YOUR OBJECTIVE. A word-for-word repetition of all the entries is required.

Stored dataset items
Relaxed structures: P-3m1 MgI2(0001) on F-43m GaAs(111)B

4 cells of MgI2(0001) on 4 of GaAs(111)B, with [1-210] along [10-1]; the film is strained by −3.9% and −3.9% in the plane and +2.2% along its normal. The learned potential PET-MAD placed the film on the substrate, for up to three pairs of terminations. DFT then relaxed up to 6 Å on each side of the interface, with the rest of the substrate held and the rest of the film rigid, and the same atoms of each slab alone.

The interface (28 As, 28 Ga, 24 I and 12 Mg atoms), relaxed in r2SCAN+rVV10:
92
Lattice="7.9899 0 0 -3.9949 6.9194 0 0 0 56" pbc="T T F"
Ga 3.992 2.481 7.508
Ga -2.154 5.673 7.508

OUTPUT FOR THIS EXERCISE.
Relaxed structures: P-3m1 MgI2(0001) on F-43m GaAs(111)B

4 cells of MgI2(0001) on 4 of GaAs(111)B, with [1-210] along [10-1]; the film is strained by −3.9% and −3.9% in the plane and +2.2% along its normal. The learned potential PET-MAD placed the film on the substrate, for up to three pairs of terminations. DFT then relaxed up to 6 Å on each side of the interface, with the rest of the substrate held and the rest of the film rigid, and the same atoms of each slab alone.

The interface (28 As, 28 Ga, 24 I and 12 Mg atoms), relaxed in r2SCAN+rVV10:
92
Lattice="7.9899 0 0 -3.9949 6.9194 0 0 0 56" pbc="T T F"
Ga 3.992 2.481 7.508
Ga -2.154 5.673 7.508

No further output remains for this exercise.